### Description of the task
What lines below mention the word "cubic"? Copy each one.

### Supplied information
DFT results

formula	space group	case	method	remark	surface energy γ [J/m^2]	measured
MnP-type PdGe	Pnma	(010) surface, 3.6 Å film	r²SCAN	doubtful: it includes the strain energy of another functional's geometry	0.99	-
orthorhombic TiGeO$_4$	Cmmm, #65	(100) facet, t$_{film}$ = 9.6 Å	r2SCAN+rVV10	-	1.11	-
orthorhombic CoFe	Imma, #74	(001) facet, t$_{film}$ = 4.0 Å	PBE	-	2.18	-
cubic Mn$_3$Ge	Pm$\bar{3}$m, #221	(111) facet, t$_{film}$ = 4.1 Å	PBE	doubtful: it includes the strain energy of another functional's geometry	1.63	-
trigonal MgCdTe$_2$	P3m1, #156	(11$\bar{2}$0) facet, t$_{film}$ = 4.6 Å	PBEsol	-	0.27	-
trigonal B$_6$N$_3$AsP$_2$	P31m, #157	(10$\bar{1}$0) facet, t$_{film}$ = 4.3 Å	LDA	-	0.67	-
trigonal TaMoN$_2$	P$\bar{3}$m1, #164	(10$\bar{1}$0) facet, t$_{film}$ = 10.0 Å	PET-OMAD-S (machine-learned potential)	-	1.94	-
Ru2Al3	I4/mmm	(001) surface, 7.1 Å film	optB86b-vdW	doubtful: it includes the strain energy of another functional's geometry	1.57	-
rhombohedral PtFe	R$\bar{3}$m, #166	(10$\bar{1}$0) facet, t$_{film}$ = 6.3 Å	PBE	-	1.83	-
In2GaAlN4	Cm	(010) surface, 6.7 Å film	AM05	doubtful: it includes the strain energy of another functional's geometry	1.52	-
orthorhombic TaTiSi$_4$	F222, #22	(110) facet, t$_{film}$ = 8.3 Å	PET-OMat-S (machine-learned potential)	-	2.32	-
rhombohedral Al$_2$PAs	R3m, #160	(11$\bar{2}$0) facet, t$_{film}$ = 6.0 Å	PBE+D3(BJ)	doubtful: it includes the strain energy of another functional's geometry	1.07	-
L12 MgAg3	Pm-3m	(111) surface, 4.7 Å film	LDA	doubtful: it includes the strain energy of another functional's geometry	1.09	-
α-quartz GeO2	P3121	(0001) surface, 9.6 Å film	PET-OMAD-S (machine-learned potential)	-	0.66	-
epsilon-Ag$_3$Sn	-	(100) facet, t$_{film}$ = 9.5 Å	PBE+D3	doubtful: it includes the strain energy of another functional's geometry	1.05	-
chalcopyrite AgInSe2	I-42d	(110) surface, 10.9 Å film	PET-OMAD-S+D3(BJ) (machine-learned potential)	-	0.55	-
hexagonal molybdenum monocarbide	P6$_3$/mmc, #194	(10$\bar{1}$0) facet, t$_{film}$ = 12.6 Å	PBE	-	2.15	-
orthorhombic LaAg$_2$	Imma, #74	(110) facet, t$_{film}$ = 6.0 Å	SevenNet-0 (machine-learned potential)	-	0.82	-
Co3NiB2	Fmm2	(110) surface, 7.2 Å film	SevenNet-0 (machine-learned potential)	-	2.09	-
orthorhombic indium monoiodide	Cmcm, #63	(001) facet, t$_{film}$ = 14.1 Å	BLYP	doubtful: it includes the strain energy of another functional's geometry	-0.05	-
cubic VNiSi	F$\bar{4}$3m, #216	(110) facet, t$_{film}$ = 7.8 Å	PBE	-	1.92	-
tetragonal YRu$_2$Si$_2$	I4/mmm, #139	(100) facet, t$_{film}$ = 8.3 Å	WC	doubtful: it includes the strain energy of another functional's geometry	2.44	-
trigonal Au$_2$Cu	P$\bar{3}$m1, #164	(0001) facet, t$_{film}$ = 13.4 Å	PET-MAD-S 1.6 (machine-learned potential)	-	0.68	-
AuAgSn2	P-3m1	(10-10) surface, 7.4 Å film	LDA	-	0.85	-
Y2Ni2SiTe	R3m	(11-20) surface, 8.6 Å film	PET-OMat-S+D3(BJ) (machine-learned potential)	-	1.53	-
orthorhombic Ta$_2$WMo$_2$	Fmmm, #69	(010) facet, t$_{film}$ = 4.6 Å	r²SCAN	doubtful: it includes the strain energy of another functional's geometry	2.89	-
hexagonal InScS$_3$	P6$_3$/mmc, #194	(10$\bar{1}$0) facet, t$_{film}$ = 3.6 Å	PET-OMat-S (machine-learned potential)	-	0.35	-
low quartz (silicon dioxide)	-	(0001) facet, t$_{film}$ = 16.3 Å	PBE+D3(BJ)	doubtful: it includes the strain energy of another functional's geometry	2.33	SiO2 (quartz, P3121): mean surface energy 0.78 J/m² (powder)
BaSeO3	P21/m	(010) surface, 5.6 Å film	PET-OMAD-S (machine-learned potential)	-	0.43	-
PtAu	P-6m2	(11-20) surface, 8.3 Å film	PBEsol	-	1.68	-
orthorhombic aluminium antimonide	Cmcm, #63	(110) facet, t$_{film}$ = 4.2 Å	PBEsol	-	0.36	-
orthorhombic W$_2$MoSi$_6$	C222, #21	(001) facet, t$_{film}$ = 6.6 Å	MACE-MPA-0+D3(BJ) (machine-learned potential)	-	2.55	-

### Output for this task
cubic Mn$_3$Ge	Pm$\bar{3}$m, #221	(111) facet, t$_{film}$ = 4.1 Å	PBE	doubtful: it includes the strain energy of another functional's geometry	1.63	-
cubic VNiSi	F$\bar{4}$3m, #216	(110) facet, t$_{film}$ = 7.8 Å	PBE	-	1.92	-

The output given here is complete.